Problem> Below are some records. Return exactly the lines from the one with "K2NaGeF6: 14.77" to the one with "1. Rh2CaSi (P6_3/mmc, no.", and nothing else.

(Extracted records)
>>>>>

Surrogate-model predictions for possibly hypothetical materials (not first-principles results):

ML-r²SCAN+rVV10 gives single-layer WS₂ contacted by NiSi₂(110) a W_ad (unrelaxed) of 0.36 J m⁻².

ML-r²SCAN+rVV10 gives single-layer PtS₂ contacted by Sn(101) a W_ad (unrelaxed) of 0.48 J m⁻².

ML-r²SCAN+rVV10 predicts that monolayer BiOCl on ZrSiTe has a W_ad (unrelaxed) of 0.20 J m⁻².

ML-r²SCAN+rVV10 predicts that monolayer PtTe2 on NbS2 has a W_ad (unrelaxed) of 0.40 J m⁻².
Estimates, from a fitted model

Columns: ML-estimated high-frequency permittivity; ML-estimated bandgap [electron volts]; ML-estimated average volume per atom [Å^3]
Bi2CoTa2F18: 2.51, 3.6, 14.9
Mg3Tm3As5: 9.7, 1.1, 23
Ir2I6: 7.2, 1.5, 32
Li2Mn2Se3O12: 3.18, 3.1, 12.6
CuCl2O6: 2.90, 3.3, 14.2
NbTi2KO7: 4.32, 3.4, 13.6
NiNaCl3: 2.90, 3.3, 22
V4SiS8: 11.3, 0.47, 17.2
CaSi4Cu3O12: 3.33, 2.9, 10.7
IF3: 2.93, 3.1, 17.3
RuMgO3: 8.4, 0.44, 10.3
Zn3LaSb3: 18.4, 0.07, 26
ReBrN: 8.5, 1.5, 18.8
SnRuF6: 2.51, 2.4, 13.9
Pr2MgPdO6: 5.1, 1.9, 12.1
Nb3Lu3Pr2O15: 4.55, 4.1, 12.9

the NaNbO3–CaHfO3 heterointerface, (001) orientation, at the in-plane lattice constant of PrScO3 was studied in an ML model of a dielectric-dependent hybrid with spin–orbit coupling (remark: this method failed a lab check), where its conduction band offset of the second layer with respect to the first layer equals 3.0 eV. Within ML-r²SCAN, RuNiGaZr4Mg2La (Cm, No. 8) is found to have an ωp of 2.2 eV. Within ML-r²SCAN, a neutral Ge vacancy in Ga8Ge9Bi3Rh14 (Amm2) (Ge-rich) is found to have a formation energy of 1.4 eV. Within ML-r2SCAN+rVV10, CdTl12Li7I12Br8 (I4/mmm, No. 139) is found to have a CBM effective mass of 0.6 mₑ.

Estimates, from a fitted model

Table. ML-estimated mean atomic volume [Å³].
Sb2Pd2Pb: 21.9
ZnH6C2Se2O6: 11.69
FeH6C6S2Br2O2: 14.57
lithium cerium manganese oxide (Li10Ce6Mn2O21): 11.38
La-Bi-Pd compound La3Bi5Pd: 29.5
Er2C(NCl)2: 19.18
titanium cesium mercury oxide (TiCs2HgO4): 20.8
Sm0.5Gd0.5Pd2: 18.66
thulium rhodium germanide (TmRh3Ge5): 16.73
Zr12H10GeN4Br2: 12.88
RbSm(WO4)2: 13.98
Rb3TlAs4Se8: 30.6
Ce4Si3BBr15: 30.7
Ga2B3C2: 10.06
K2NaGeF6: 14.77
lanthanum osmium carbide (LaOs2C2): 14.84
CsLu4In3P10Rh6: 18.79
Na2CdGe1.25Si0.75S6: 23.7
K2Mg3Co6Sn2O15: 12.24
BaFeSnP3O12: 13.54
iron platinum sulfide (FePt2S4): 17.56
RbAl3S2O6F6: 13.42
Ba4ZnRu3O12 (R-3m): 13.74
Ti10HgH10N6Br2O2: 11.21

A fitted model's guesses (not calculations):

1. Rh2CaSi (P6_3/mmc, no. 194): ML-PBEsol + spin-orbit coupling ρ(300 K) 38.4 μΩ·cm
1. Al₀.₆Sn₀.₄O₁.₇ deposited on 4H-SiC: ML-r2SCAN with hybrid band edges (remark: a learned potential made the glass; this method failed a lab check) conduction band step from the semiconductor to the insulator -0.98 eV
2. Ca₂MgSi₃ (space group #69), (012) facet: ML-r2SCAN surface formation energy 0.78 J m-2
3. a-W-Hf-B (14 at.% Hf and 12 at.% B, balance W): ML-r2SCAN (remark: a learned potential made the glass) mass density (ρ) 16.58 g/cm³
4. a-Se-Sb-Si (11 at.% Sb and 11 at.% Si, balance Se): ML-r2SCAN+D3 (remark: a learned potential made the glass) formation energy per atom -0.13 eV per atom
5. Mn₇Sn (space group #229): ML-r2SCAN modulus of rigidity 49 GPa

<<<<<
>>>>>

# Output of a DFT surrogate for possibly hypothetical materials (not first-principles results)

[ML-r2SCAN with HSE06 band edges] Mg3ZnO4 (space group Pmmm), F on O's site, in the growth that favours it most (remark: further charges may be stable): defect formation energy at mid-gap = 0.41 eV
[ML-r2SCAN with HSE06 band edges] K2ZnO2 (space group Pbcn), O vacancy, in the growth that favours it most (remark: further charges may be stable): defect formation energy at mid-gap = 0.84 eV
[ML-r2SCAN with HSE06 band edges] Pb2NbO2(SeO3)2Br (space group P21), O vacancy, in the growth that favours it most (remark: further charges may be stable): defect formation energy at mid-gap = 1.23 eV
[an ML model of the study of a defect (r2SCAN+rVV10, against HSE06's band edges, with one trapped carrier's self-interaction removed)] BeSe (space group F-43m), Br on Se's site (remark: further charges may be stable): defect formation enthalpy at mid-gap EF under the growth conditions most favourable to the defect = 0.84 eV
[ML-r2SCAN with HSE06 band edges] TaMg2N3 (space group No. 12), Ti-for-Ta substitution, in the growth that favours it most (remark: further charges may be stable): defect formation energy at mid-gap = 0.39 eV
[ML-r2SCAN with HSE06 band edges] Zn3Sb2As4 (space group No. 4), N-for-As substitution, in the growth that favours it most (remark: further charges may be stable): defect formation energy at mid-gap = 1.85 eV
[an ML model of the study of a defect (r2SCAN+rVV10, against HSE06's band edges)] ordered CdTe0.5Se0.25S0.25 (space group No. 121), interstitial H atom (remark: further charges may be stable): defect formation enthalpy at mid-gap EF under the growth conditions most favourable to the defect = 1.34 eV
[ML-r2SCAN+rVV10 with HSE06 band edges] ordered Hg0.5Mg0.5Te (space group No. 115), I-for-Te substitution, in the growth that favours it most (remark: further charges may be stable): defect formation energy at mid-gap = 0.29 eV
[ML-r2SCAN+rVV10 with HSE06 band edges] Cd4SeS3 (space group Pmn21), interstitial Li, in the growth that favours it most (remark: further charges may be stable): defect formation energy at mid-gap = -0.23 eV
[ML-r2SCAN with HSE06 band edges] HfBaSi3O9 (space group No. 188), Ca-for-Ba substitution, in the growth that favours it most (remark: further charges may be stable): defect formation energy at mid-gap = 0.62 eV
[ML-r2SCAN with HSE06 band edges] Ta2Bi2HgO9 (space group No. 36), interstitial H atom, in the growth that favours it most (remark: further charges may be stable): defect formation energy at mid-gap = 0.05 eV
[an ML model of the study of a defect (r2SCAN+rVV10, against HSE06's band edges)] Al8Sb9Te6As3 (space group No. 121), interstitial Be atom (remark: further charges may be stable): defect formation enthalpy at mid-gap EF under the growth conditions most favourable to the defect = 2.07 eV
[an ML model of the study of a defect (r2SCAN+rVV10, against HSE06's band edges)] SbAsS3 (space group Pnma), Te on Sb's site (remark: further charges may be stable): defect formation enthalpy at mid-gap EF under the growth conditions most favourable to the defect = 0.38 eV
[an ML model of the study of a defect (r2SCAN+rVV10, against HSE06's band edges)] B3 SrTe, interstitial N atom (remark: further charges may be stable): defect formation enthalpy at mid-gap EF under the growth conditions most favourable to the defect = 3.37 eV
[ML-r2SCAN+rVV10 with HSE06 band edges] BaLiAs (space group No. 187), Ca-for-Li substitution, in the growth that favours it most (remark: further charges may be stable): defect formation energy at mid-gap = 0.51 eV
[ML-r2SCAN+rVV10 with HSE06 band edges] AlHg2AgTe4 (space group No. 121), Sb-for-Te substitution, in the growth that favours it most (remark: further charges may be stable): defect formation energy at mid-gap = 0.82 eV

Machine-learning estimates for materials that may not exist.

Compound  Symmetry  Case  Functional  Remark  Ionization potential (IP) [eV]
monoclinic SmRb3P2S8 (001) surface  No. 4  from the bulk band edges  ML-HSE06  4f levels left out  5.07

<<<<<

Answer area>
K2NaGeF6: 14.77
lanthanum osmium carbide (LaOs2C2): 14.84
CsLu4In3P10Rh6: 18.79
Na2CdGe1.25Si0.75S6: 23.7
K2Mg3Co6Sn2O15: 12.24
BaFeSnP3O12: 13.54
iron platinum sulfide (FePt2S4): 17.56
RbAl3S2O6F6: 13.42
Ba4ZnRu3O12 (R-3m): 13.74
Ti10HgH10N6Br2O2: 11.21

A fitted model's guesses (not calculations):

1. Rh2CaSi (P6_3/mmc, no. 194): ML-PBEsol + spin-orbit coupling ρ(300 K) 38.4 μΩ·cm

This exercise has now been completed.